▶ Exercise brief
Starting at the top of the entries below, print each line exactly until the line with "1.01 W/(m K)." has been printed too.

▶ Stored data entries
Calculated properties

Boltzmann equation in PET-MAD, on a structure that the potential relaxed and DFT didn't, with Ge's mass set to 118.7 gives Sn2GeTeSe2 (Pnma, no. 62) (temperature: 300, mass of: Ge, mass: 118.7) a share of the lattice thermal conductivity that is tunnelling between modes at 300 K by the Boltzmann equation in a learned potential, with one element's mass changed of 8.81 %, a share of the heat-carrying phonons' scattering that is by four-phonon collisions at 300 K by the Boltzmann equation in a learned potential, with one element's mass changed of 13.9 %, a free path beyond which half of the heat is carried at 300 K by the Boltzmann equation in a learned potential, with one element's mass changed of 14.8 nm, a lattice thermal conductivity along a at 300 K by the Boltzmann equation in a learned potential, with one element's mass changed of 0.38 W/(m K), a lattice thermal conductivity along b at 300 K by the Boltzmann equation in a learned potential, with one element's mass changed of 3.24 W/(m K) and a lattice thermal conductivity along c at 300 K by the Boltzmann equation in a learned potential, with one element's mass changed of 1.01 W/(m K).
Boltzmann equation in PET-MAD, on a structure that the potential relaxed and DFT didn't, with Cd's mass set to 65.4 predicts that cadmium tin diphosphide (CdSnP2) (P-4m2, no. 115) (temperature: 300, grain: 20, mass of: Cd, mass: 65.4) has a share of the lattice thermal conductivity that is tunnelling between modes at 300 K by the Boltzmann equation in a learned potential, with one element's mass changed of 0.10 %, a share of the heat-carrying phonons' scattering that is by four-phonon collisions at 300 K by the Boltzmann equation in a learned potential, with one element's mass changed of 25.8 %, a free path beyond which half of the heat is carried at 300 K by the Boltzmann equation in a learned potential, with one element's mass changed of 296.2 nm, a lattice thermal conductivity along a at 300 K by the Boltzmann equation in a learned potential, with one element's mass changed of 30.75 W/(m K), a lattice thermal conductivity along b at 300 K by the Boltzmann equation in a learned potential, with one element's mass changed of 30.75 W/(m K) and a lattice thermal conductivity along c at 300 K by the Boltzmann equation in a learned potential, with one element's mass changed of 28.62 W/(m K).
Boltzmann equation in PET-MAD, on a structure that the potential relaxed and DFT didn't, with Mg's mass set to 65.4 gives Mg2SnAs2Se (I-4m2, no. 119) (temperature: 300, mass of: Mg, mass: 65.4) a share of the lattice thermal conductivity that is tunnelling between modes at 300 K by the Boltzmann equation in a learned potential, with one element's mass changed of 0.83 %, a share of the heat-carrying phonons' scattering that is by four-phonon collisions at 300 K by the Boltzmann equation in a learned potential, with one element's mass changed of 12.2 %, a free path beyond which half of the heat is carried at 300 K by the Boltzmann equation in a learned potential, with one element's mass changed of 105.8 nm, a lattice thermal conductivity along a at 300 K by the Boltzmann equation in a learned potential, with one element's mass changed of 15.43 W/(m K), a lattice thermal conductivity along b at 300 K by the Boltzmann equation in a learned potential, with one element's mass changed of 15.43 W/(m K) and a lattice thermal conductivity along c at 300 K by the Boltzmann equation in a learned potential, with one element's mass changed of 9.96 W/(m K).
Boltzmann equation in PET-MAD, on a structure that the potential relaxed and DFT didn't, with Na's mass set to 39.1 predicts that Na4Cu2O3 (Cmcm) (temperature: 300, mass of: Na, mass: 39.1) has a share of the lattice thermal conductivity that is tunnelling between modes at 300 K by the Boltzmann equation in a learned potential, with one element's mass changed of 11.32 %, a share of the heat-carrying phonons' scattering that is by four-phonon collisions at 300 K by the Boltzmann equation in a learned potential, with one element's mass changed of 9.2 %, a free path beyond which half of the heat is carried at 300 K by the Boltzmann equation in a learned potential, with one element's mass changed of 19.3 nm, a lattice thermal conductivity along a at 300 K by the Boltzmann equation in a learned potential, with one element's mass changed of 3.49 W/(m K), a lattice thermal conductivity along b at 300 K by the Boltzmann equation in a learned potential, with one element's mass changed of 3.91 W/(m K) and a lattice thermal conductivity along c at 300 K by the Boltzmann equation in a learned potential, with one element's mass changed of 3.03 W/(m K).
Boltzmann equation in PET-MAD, on a structure that the potential relaxed and DFT didn't, with Cd's mass set to 200.6 gives CdInPS (P3m1, no. 156) (temperature: 300, mass of: Cd, mass: 200.6) a share of the lattice thermal conductivity that is tunnelling between modes at 300 K by the Boltzmann equation in a learned potential, with one element's mass changed of 0.17 %, a share of the heat-carrying phonons' scattering that is by four-phonon collisions at 300 K by the Boltzmann equation in a learned potential, with one element's mass changed of 19.7 %, a free path beyond which half of the heat is carried at 300 K by the Boltzmann equation in a learned potential, with one element's mass changed of 104.0 nm, a lattice thermal conductivity along a at 300 K by the Boltzmann equation in a learned potential, with one element's mass changed of 14.36 W/(m K), a lattice thermal conductivity along b at 300 K by the Boltzmann equation in a learned potential, with one element's mass changed of 14.36 W/(m K) and a lattice thermal conductivity along c at 300 K by the Boltzmann equation in a learned potential, with one element's mass changed of 11.23 W/(m K).
Boltzmann equation in PET-MAD, on a structure that the potential relaxed and DFT didn't, with Ba's mass set to 40 gives BaNiO3 (P63/mmc) (temperature: 300, mass of: Ba, mass: 40.0) a share of the lattice thermal conductivity that is tunnelling between modes at 300 K by the Boltzmann equation in a learned potential, with one element's mass changed of 1.88 %, a share of the heat-carrying phonons' scattering that is by four-phonon collisions at 300 K by the Boltzmann equation in a learned potential, with one element's mass changed of 10.9 %, a free path beyond which half of the heat is carried at 300 K by the Boltzmann equation in a learned potential, with one element's mass changed of 22.7 nm, a lattice thermal conductivity along a at 300 K by the Boltzmann equation in a learned potential, with one element's mass changed of 4.18 W/(m K), a lattice thermal conductivity along b at 300 K by the Boltzmann equation in a learned potential, with one element's mass changed of 4.18 W/(m K) and a lattice thermal conductivity along c at 300 K by the Boltzmann equation in a learned potential, with one element's mass changed of 34.76 W/(m K).
Boltzmann equation in PET-MAD, on a structure that the potential relaxed and DFT didn't, with Li's mass set to 23 gives LiCuO2 (C2/m, no. 12) (temperature: 300, mass of: Li, mass: 23.0) a share of the lattice thermal conductivity that is tunnelling between modes at 300 K by the Boltzmann equation in a learned potential, with one element's mass changed of 3.55 %, a share of the heat-carrying phonons' scattering that is by four-phonon collisions at 300 K by the Boltzmann equation in a learned potential, with one element's mass changed of 26.0 %, a free path beyond which half of the heat is carried at 300 K by the Boltzmann equation in a learned potential, with one element's mass changed of 8.6 nm, a lattice thermal conductivity along a at 300 K by the Boltzmann equation in a learned potential, with one element's mass changed of 3.38 W/(m K), a lattice thermal conductivity along b at 300 K by the Boltzmann equation in a learned potential, with one element's mass changed of 21.16 W/(m K) and a lattice thermal conductivity along c at 300 K by the Boltzmann equation in a learned potential, with one element's mass changed of 4.36 W/(m K).
Boltzmann equation in PET-MAD, on a structure that the potential relaxed and DFT didn't, with Hg's mass set to 24 predicts that HgAs2O6 (P-31m, no. 162) (temperature: 300, grain: 50, mass of: Hg, mass: 24.0) has a share of the lattice thermal conductivity that is tunnelling between modes at 300 K by the Boltzmann equation in a learned potential, with one element's mass changed of 2.72 %, a share of the heat-carrying phonons' scattering that is by four-phonon collisions at 300 K by the Boltzmann equation in a learned potential, with one element's mass changed of 4.2 %, a free path beyond which half of the heat is carried at 300 K by the Boltzmann equation in a learned potential, with one element's mass changed of 26.6 nm, a lattice thermal conductivity along a at 300 K by the Boltzmann equation in a learned potential, with one element's mass changed of 17.95 W/(m K), a lattice thermal conductivity along b at 300 K by the Boltzmann equation in a learned potential, with one element's mass changed of 17.95 W/(m K) and a lattice thermal conductivity along c at 300 K by the Boltzmann equation in a learned potential, with one element's mass changed of 5.50 W/(m K).
Boltzmann equation in PET-MAD, on a structure that the potential relaxed and DFT didn't, with O's mass set to 32 gives NiPdO2 (Pmmm) (temperature: 300, mass of: O, mass: 32.0) a share of the lattice thermal conductivity that is tunnelling between modes at 300 K by the Boltzmann equation in a learned potential, with one element's mass changed of 0.12 %, a share of the heat-carrying phonons' scattering that is by four-phonon collisions at 300 K by the Boltzmann equation in a learned potential, with one element's mass changed of 4.6 %, a free path beyond which half of the heat is carried at 300 K by the Boltzmann equation in a learned potential, with one element's mass changed of 112.1 nm, a lattice thermal conductivity along a at 300 K by the Boltzmann equation in a learned potential, with one element's mass changed of 90.52 W/(m K), a lattice thermal conductivity along b at 300 K by the Boltzmann equation in a learned potential, with one element's mass changed of 67.95 W/(m K) and a lattice thermal conductivity along c at 300 K by the Boltzmann equation in a learned potential, with one element's mass changed of 66.62 W/(m K).
Boltzmann equation in PET-MAD, on a structure that the potential relaxed and DFT didn't, with Si's mass set to 65.4 gives zinc silicon diphosphide (ZnSiP2) (I-42d, no. 122) (temperature: 300, mass of: Si, mass: 65.4) a share of the lattice thermal conductivity that is tunnelling between modes at 300 K by the Boltzmann equation in a learned potential, with one element's mass changed of 1.00 %, a share of the heat-carrying phonons' scattering that is by four-phonon collisions at 300 K by the Boltzmann equation in a learned potential, with one element's mass changed of 8.0 %, a free path beyond which half of the heat is carried at 300 K by the Boltzmann equation in a learned potential, with one element's mass changed of 431.1 nm, a lattice thermal conductivity along a at 300 K by the Boltzmann equation in a learned potential, with one element's mass changed of 35.43 W/(m K), a lattice thermal conductivity along b at 300 K by the Boltzmann equation in a learned potential, with one element's mass changed of 35.43 W/(m K) and a lattice thermal conductivity along c at 300 K by the Boltzmann equation in a learned potential, with one element's mass changed of 34.65 W/(m K).
Boltzmann equation in PET-MAD, on a structure that the potential relaxed and DFT didn't, with Al's mass set to 9 gives L21 Fe2VAl (temperature: 300, mass of: Al, mass: 9.0) a share of the lattice thermal conductivity that is tunnelling between modes at 300 K by the Boltzmann equation in a learned potential, with one element's mass changed of 0.00 %, a share of the heat-carrying phonons' scattering that is by four-phonon collisions at 300 K by the Boltzmann equation in a learned potential, with one element's mass changed of 21.0 %, a free path beyond which half of the heat is carried at 300 K by the Boltzmann equation in a learned potential, with one element's mass changed of 251.8 nm, a lattice thermal conductivity along a at 300 K by the Boltzmann equation in a learned potential, with one element's mass changed of 202.05 W/(m K), a lattice thermal conductivity along b at 300 K by the Boltzmann equation in a learned potential, with one element's mass changed of 202.05 W/(m K) and a lattice thermal conductivity along c at 300 K by the Boltzmann equation in a learned potential, with one element's mass changed of 202.05 W/(m K).
Boltzmann equation in PET-MAD, on a structure that the potential relaxed and DFT didn't, with Sn's mass set to 47.9 gives ScSnBO5 (Cc, no. 9) (temperature: 300, grain: 20, mass of: Sn, mass: 47.9) a share of the lattice thermal conductivity that is tunnelling between modes at 300 K by the Boltzmann equation in a learned potential, with one element's mass changed of 3.27 %, a share of the heat-carrying phonons' scattering that is by four-phonon collisions at 300 K by the Boltzmann equation in a learned potential, with one element's mass changed of 2.8 %, a free path beyond which half of the heat is carried at 300 K by the Boltzmann equation in a learned potential, with one element's mass changed of 48.4 nm, a lattice thermal conductivity along a at 300 K by the Boltzmann equation in a learned potential, with one element's mass changed of 14.43 W/(m K), a lattice thermal conductivity along b at 300 K by the Boltzmann equation in a learned potential, with one element's mass changed of 12.14 W/(m K) and a lattice thermal conductivity along c at 300 K by the Boltzmann equation in a learned potential, with one element's mass changed of 13.65 W/(m K).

▶ Output of the task
Calculated properties

Boltzmann equation in PET-MAD, on a structure that the potential relaxed and DFT didn't, with Ge's mass set to 118.7 gives Sn2GeTeSe2 (Pnma, no. 62) (temperature: 300, mass of: Ge, mass: 118.7) a share of the lattice thermal conductivity that is tunnelling between modes at 300 K by the Boltzmann equation in a learned potential, with one element's mass changed of 8.81 %, a share of the heat-carrying phonons' scattering that is by four-phonon collisions at 300 K by the Boltzmann equation in a learned potential, with one element's mass changed of 13.9 %, a free path beyond which half of the heat is carried at 300 K by the Boltzmann equation in a learned potential, with one element's mass changed of 14.8 nm, a lattice thermal conductivity along a at 300 K by the Boltzmann equation in a learned potential, with one element's mass changed of 0.38 W/(m K), a lattice thermal conductivity along b at 300 K by the Boltzmann equation in a learned potential, with one element's mass changed of 3.24 W/(m K) and a lattice thermal conductivity along c at 300 K by the Boltzmann equation in a learned potential, with one element's mass changed of 1.01 W/(m K).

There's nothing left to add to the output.